▸ **What you have to do**
Where a line below includes the word "lanthanum", copy that line.

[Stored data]
<<<<

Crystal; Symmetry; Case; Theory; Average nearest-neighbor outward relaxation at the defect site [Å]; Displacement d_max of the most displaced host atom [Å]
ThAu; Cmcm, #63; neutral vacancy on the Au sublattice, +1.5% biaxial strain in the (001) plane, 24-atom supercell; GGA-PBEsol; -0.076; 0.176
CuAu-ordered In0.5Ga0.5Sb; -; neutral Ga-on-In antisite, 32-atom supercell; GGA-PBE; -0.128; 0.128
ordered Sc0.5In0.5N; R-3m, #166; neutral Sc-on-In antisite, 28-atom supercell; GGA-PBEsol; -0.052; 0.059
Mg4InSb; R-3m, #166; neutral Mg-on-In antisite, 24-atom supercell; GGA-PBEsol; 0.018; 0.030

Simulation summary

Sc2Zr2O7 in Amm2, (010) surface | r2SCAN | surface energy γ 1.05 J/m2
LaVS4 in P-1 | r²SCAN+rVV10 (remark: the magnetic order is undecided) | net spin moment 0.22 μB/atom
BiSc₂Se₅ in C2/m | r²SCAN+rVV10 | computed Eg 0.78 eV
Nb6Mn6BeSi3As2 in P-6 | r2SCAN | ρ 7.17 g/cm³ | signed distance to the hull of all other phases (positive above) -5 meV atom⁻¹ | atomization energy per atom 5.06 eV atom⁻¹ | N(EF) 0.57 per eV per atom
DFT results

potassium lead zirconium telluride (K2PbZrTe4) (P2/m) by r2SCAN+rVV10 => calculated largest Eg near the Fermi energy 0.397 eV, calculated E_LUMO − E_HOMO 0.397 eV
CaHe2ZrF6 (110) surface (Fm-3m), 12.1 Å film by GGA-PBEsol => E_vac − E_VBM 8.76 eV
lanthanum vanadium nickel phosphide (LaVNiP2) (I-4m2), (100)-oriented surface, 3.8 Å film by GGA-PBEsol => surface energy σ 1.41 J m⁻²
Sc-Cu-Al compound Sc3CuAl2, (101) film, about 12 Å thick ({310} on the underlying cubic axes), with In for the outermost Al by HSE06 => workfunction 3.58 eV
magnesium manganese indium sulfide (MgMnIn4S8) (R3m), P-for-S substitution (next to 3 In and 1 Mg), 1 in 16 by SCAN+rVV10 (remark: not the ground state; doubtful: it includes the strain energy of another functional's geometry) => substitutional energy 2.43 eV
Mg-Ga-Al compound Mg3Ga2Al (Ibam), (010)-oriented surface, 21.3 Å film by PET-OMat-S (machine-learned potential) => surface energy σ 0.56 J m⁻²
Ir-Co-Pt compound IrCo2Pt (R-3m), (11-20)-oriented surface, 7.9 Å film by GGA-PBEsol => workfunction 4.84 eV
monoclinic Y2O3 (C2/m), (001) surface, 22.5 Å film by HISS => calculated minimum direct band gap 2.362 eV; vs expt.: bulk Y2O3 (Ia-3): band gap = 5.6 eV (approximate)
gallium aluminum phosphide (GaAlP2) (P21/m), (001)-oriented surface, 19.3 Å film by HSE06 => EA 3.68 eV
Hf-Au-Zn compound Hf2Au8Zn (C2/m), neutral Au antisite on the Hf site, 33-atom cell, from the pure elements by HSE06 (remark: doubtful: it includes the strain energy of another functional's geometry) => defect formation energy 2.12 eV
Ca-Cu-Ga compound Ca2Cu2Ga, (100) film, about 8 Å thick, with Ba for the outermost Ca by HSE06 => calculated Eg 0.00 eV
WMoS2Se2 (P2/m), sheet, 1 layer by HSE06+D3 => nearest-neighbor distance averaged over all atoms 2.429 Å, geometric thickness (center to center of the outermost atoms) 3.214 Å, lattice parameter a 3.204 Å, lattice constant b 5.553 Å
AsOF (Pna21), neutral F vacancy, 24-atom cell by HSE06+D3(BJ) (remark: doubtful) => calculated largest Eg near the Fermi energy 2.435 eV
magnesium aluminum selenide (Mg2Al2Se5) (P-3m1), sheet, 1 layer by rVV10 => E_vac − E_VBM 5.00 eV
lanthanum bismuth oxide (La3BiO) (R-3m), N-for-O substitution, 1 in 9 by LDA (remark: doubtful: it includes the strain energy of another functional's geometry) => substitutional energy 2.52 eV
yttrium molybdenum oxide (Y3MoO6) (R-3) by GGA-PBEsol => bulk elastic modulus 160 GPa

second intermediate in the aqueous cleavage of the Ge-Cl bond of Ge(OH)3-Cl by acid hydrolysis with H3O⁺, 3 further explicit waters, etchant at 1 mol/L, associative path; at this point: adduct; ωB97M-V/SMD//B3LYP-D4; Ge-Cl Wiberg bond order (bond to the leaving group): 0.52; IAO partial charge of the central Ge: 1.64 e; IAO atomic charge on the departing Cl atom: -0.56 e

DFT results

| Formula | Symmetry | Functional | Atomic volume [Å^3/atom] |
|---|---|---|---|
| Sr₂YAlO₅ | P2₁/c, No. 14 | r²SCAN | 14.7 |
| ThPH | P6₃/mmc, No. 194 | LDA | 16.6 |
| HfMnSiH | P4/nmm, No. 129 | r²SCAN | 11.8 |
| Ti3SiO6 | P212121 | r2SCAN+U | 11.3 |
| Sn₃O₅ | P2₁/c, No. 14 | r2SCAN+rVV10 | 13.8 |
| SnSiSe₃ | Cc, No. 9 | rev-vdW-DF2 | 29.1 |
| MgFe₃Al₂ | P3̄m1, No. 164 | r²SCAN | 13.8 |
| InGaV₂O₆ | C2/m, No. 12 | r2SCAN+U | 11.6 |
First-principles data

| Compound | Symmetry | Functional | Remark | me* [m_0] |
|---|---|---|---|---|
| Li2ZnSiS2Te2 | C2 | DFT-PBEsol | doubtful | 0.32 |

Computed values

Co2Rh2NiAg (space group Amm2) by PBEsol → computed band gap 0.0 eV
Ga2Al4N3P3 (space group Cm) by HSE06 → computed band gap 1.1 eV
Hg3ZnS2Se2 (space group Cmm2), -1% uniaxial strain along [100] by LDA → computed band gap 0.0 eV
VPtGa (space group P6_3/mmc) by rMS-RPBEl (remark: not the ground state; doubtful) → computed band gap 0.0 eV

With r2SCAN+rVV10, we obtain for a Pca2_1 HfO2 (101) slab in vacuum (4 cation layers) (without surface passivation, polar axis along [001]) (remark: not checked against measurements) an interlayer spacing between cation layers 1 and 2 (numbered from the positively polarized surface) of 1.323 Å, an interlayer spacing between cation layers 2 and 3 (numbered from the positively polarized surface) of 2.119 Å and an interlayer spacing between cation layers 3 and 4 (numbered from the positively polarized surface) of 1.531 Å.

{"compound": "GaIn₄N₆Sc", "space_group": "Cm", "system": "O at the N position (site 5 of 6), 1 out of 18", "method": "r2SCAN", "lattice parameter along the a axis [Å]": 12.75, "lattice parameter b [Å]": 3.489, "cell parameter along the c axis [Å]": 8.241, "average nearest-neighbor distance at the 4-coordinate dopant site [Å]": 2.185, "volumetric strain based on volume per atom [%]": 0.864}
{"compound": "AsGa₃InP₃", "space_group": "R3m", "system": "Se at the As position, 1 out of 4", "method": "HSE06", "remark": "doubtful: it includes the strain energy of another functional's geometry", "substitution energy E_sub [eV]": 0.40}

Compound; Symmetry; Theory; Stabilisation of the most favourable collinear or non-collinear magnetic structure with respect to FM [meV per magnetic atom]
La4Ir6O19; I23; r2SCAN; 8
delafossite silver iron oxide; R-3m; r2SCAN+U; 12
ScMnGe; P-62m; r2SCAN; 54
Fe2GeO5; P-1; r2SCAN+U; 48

>>>>

▸ **Solution to this exercise**
lanthanum vanadium nickel phosphide (LaVNiP2) (I-4m2), (100)-oriented surface, 3.8 Å film by GGA-PBEsol => surface energy σ 1.41 J m⁻²
lanthanum bismuth oxide (La3BiO) (R-3m), N-for-O substitution, 1 in 9 by LDA (remark: doubtful: it includes the strain energy of another functional's geometry) => substitutional energy 2.52 eV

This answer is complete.